▶ What you need to do
When you reach the line with "A: The electronic permittivity is 5.27." in the listing below, transcribe it and each line after it up to and including the line with "According to ML-r2SCAN+rVV10, Ba2RhZnN", exactly and with nothing else.

= Beginning of Section =

# A fitted model's guesses (not simulated directly)

- Mg3Pd4P4 (Immm): ML-DFT-r2SCAN R at the reflectance dip 36.4 %
- TaCrGeY (P6_3mc): ML-DFT-r2SCAN R at the reflectance dip 44.5 %
- Ca3TaY2N6 (P2/c): ML-DFT-r2SCAN R at the reflectance dip 15.3 %
- TbRuGa3 (Pm-3m): ML-DFT-r2SCAN R at the reflectance dip 45.8 %
- KGaSi (P4/nmm): ML-DFT-r2SCAN R at the reflectance dip 39.2 %
- ScCoIrSi2 (P-6m2): ML-DFT-r2SCAN R at the reflectance dip 41.0 %
- Hf6ZrTa (Amm2): ML-DFT-r2SCAN R at the reflectance dip 52.8 %
- NbNiPtGa (I-4m2): ML-DFT-r2SCAN R at the reflectance dip 51.4 %
- Ca2GaSnSb2Ru3 (Amm2): ML-DFT-r2SCAN R at the reflectance dip 40.5 %
- W2Ga2Al7 (C2/m): ML-DFT-r2SCAN R at the reflectance dip 46.2 %
- TmHg2 (P6/mmm): ML-DFT-r2SCAN R at the reflectance dip 44.6 %
- La3PdGe2 (Pnma): ML-DFT-r2SCAN R at the reflectance dip 42.9 %
- SrRu2Sb2 (I4/mmm): ML-DFT-r2SCAN R at the reflectance dip 36.9 %
- Nb8B6MoIr3Pb6 (P4/n): ML-DFT-r2SCAN R at the reflectance dip 49.5 %
- Ba2Pt4CuZn3 (P-4m2): ML-DFT-r2SCAN R at the reflectance dip 44.7 %
- La2Zr8C5N5 (Fm-3m): ML-DFT-r2SCAN R at the reflectance dip 27.4 %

# Neural-network predictions for real and hypothetical materials (not calculations)

[ML-DFT (r2SCAN)] a-Si–P–Zn–La–O (17.1 at.% Si, 8 at.% P, 7.3 at.% Zn, 2.4 at.% La and 65.2 at.% O) (remark: a learned potential made the glass): static relative permittivity = 6.16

Q: What does ML-DFT-HSE06 give for RbKSn2O3 (R-3m)?
A: The electronic permittivity is 4.32.

Task: estimate the ML-DFT-HSE06 result for Na₆FeH₈ (Fm3̄m).
Answer: electronic permittivity 2.80

Task: estimate the ML-r2SCAN and r2SCAN+rVV10 result for Ga2TeSe (P-6m2).
Answer: electronic permittivity 8.1

Q: What does ML-r2SCAN and HSE06 give for CuSc₃O₅ (P1̄)?
A: The electronic permittivity is 4.34.

Task: estimate the ML-DFT-HSE06 result for Ca2ScMoO6 (P21/c).
Answer: electronic permittivity 4.76

Task: estimate the ML-DFT-r2SCAN result for RbAl₂AsF₁₂ (R3̄).
Answer: electronic permittivity 1.90

Q: What does ML-DFT-r2SCAN give for BaGeF6 (R-3m)?
A: The electronic permittivity by r2SCAN is 2.27.

Task: estimate the ML-DFT-HSE06 result for CdGaAsS (Pca21).
Answer: electronic permittivity 7.50

Q: What does ML-r2SCANh give for Cs₃KTe₂O₈ (P3̄m1)?
A: The electronic permittivity is 2.53.

Q: What does ML-DFT-HSE06 give for AlGaAg2S4 (P-1)?
A: The electronic permittivity is 5.27.

Q: What does ML-DFT-r2SCAN give for HfB₄O₈ (C2/c)?
A: The electronic permittivity is 3.49.

Task: estimate the ML-r2SCAN and HSE06 result for CeMgZnOF₆ (I4/mcm).
Answer: electronic permittivity 2.68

Estimates from a network trained on simulations for real and hypothetical materials (not first-principles results).

At the ML-r2SCAN meta-GGA level, Zr6NiSn2 [P-62m] shows a spin-wave bandwidth of 96 meV.
At the ML-r2SCAN meta-GGA level, Sr9Ir5O24 [R-3c, rhombohedral] (at 300 kelvin) shows a median v_g of heat-carrying phonons of 2.12 km/s.
According to ML-r2SCAN+rVV10, Ba2RhZnN [F-43m, cubic] has an interband ε_2 at 3 eV of 7.01.
According to ML-r2SCAN meta-GGA, Tl3Na2LiTeO6 [Cc] has a cell volume per atom of 15.8 A^3/atom.
At the ML-r2SCAN meta-GGA level, RaNi2F6 [P-31m] shows a saturation magnetic polarisation J_s of 0.281 T.
At the ML-r2SCAN meta-GGA level, SrIn2Ge2 [P-3m1, trigonal] shows a mean ε2 over 800–2500 nm (interband only, no Drude term) of 6.0.
According to ML-r2SCAN meta-GGA, Tl2NaGaV6 [Fm-3m] has a transport spin polarisation of 0 %.
According to ML-r2SCAN meta-GGA, Zr18C7S2N8O [R3m, rhombohedral] has an elastic stiffness constant C12 of 114 GPa.
At the ML-r2SCAN meta-GGA level, Cd2ZrGeSe5 [Cmc2_1, orthorhombic] shows a predicted a_V (lowest direct gap) of 2.28 eV.
According to ML-r2SCAN meta-GGA, TeNiAs [P4/nmm, tetragonal] has an interband ε_2 at 0.75 eV of 40.0.
According to ML-r2SCAN meta-GGA, ZrTi2Si2 [P4/mbm] has an unscreened Drude plasma frequency ħω_p of 3.44 eV.
According to ML-r2SCAN meta-GGA, Zn3Ge2 [Fdd2, orthorhombic] has a volume-normalised absorption cross-section of a small spherical particle in water over 400–700 nm of 6.93 μm²/μm³.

formula	space group	method	phonon-limited resistivity at 300 K [μΩ cm]
Al3C	P1	ML-GGA-PBEsol	15.1
Mg2Ga6Al	C2/m	ML-PBEsol+SOC	14.5
WRu6Si	Imm2	ML-GGA-PBEsol	34.6
SrTi7Al6InPd2	P6_3/mmc	ML-r²SCAN	93
Si3Sn2Ge2Se3	Fm-3m	ML-GGA-PBEsol	50
V2WOs	Fm-3m	ML-r²SCAN	10.3
Hf4Th3ZnSn2C3	Cmcm	ML-GGA-PBEsol	53
In8GaBi2	Immm	ML-r²SCAN	37.9
Y2RhAs2	P6_3/mmc	ML-r²SCAN	62
VFe6Ge	R-3m	ML-r²SCAN	37.0
BaNiAlSi2	Pnma	ML-PBEsol+SOC	38.2
Pt2CuAg	C2	ML-r²SCAN	6.6
La2IrFe	Fm-3m	ML-r²SCAN	52
Ca3NiSi3	C2/m	ML-r²SCAN	43.5
ScPd2Al	Fm-3m	ML-r²SCAN	19.0
CrFe2Co	C2/m	ML-r²SCAN	23.6
NaLiAl12	Immm	ML-r²SCAN	9.2
CdIn6SbO12	R-3	ML-r²SCAN	22.5
TiMo3Cl4	Pmm2	ML-r²SCAN	109
YSb3S4	Pm-3n	ML-r²SCAN	74
Fe4SnGe	P1	ML-GGA-PBEsol	50
BaSi6	Cmcm	ML-r²SCAN	29.5
Y8AsTe3S3	R-3m	ML-r²SCAN	74
SnSiSe	P4/nmm	ML-GGA-PBEsol	30.8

Values estimated by a neural network for real and hypothetical materials

* Ca$_2$MnMoO$_6$ (Fm$\bar{3}$m, No. 225): ML-HSE06, on the structure from r²SCAN+U optical permittivity ε$_{opt}$ 5.2
* LaGdSi2O7 (Cmc21), neutral Si vacancy, Si-rich: ML-r2SCAN formation energy 12.4 eV
* cubic NaBr(100) contacted by fcc Au(111), lattice match 2: ML-r²SCAN+rVV10 with HSE06 band edges (remark: this method failed a lab check) φ$_{Bn}$ 2.9 eV
* amorphous (CaO)$_{0.63}$(SiO$_2$)$_{0.37}$: ML-r2SCAN (remark: a learned potential made the glass) static relative permittivity ε$_r$ 10
* amorphous (ZnO)$_{0.765}$(P$_2$O$_5$)$_{0.142}$(In$_2$O$_3$)$_{0.093}$: ML-r²SCAN+rVV10 (remark: a learned potential made the glass) per-atom formation energy -2.0 eV per atom
* amorphous Si84Zr11La5 oxide: ML-r2SCAN (remark: a learned potential made the glass) static relative permittivity ε$_r$ 5.4
* Er$_2$Sc$_7$MnAl$_3$Si$_2$ (P4/m, No. 83), (100) facet: ML-r2SCAN surface energy σ 1.4 J/m2
* Cr (elemental chromium) (Im$\bar{3}$m, No. 229), dilute Mo impurity: ML-r2SCAN E$_{sol}$ relative to the pure solute element 0.6 eV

{"compound": "amorphous Zr-Al-Sc-O-N (cation ratio Zr:Al:Sc = 85:8:7, N/(N+O) = 0.2)", "method": "ML-r2SCAN+rVV10", "remark": "a learned potential made the glass", "energy of formation from the elements [eV atom⁻¹]": -3.21}
{"compound": "Co–Mg–P glass (63 at.% Co, 15 at.% Mg and 22 at.% P)", "method": "ML-r2SCAN meta-GGA", "remark": "a learned potential made the glass", "energy of formation from the elements [eV atom⁻¹]": -0.20}
{"compound": "amorphous In–Ta–Te (22 at.% In, 13 at.% Ta and 65 at.% Te)", "method": "ML-r2SCAN+rVV10", "remark": "a learned potential made the glass", "energy of formation from the elements [eV atom⁻¹]": -0.27}
{"compound": "amorphous Ga–Ge–Te–Se (18 at.% Ga, 5 at.% Ge, 25 at.% Te and 52 at.% Se)", "method": "ML-r2SCAN+rVV10", "remark": "a learned potential made the glass", "energy of formation from the elements [eV atom⁻¹]": -0.24}
{"compound": "amorphous Hf-Zr-O-N (cation ratio Hf:Zr = 63:37, N/(N+O) = 0.41)", "method": "ML-r2SCAN+rVV10", "remark": "a learned potential made the glass", "energy of formation from the elements [eV atom⁻¹]": -2.84}
{"compound": "La–Hf–Co glass (83 at.% La, 10 at.% Hf and 7 at.% Co)", "method": "ML-r2SCAN meta-GGA", "remark": "a learned potential made the glass", "energy of formation from the elements [eV atom⁻¹]": 0.06}
{"compound": "amorphous Si-La-B-O-N (cation ratio Si:La:B = 89:6:5, N/(N+O) = 0.42)", "method": "ML-r2SCAN+rVV10", "remark": "a learned potential made the glass", "energy of formation from the elements [eV atom⁻¹]": -2.10}
{"compound": "amorphous Ag–As–S (22 at.% Ag, 61 at.% As and 17 at.% S)", "method": "ML-r2SCAN+rVV10", "remark": "a learned potential made the glass", "energy of formation from the elements [eV atom⁻¹]": 0.07}
{"compound": "amorphous Sb–Se–S (13 at.% Sb, 16 at.% Se and 71 at.% S)", "method": "ML-r2SCAN+rVV10", "remark": "a learned potential made the glass", "energy of formation from the elements [eV atom⁻¹]": 0.04}
{"compound": "amorphous Ni–La–Si–N (54 at.% Ni, 31 at.% La, 5 at.% Si and 10 at.% N)", "method": "ML-r2SCAN meta-GGA", "remark": "a learned potential made the glass", "energy of formation from the elements [eV atom⁻¹]": -0.47}
{"compound": "amorphous Si-La-Zr-B-O-N (cation ratio Si:La:Zr:B = 61:22:13:4, N/(N+O) = 0.42)", "method": "ML-r2SCAN+rVV10", "remark": "a learned potential made the glass", "energy of formation from the elements [eV atom⁻¹]": -2.39}
{"compound": "Fe–Ta glass (87 at.% Fe and 13 at.% Ta)", "method": "ML-r2SCAN meta-GGA", "remark": "a learned potential made the glass", "energy of formation from the elements [eV atom⁻¹]": 0.13}
{"compound": "amorphous P63B28Ga9", "method": "ML-r2SCAN meta-GGA", "remark": "a learned potential made the glass", "energy of formation from the elements [eV atom⁻¹]": -0.13}
{"compound": "amorphous Al62Y31Ni7 oxynitride with 82% N", "method": "ML-r2SCAN+rVV10", "remark": "a learned potential made the glass", "energy of formation from the elements [eV atom⁻¹]": -1.76}
{"compound": "amorphous Si48Al26B26 oxide", "method": "ML-r2SCAN+rVV10", "remark": "a learned potential made the glass", "energy of formation from the elements [eV atom⁻¹]": -2.89}
{"compound": "amorphous Al0.69Si0.2Ti0.11Ox", "method": "ML-r2SCAN+rVV10", "remark": "a learned potential made the glass", "energy of formation from the elements [eV atom⁻¹]": -3.16}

= End of Section =

▶ Result for this exercise
A: The electronic permittivity is 5.27.

Q: What does ML-DFT-r2SCAN give for HfB₄O₈ (C2/c)?
A: The electronic permittivity is 3.49.

Task: estimate the ML-r2SCAN and HSE06 result for CeMgZnOF₆ (I4/mcm).
Answer: electronic permittivity 2.68

Estimates from a network trained on simulations for real and hypothetical materials (not first-principles results).

At the ML-r2SCAN meta-GGA level, Zr6NiSn2 [P-62m] shows a spin-wave bandwidth of 96 meV.
At the ML-r2SCAN meta-GGA level, Sr9Ir5O24 [R-3c, rhombohedral] (at 300 kelvin) shows a median v_g of heat-carrying phonons of 2.12 km/s.
According to ML-r2SCAN+rVV10, Ba2RhZnN [F-43m, cubic] has an interband ε_2 at 3 eV of 7.01.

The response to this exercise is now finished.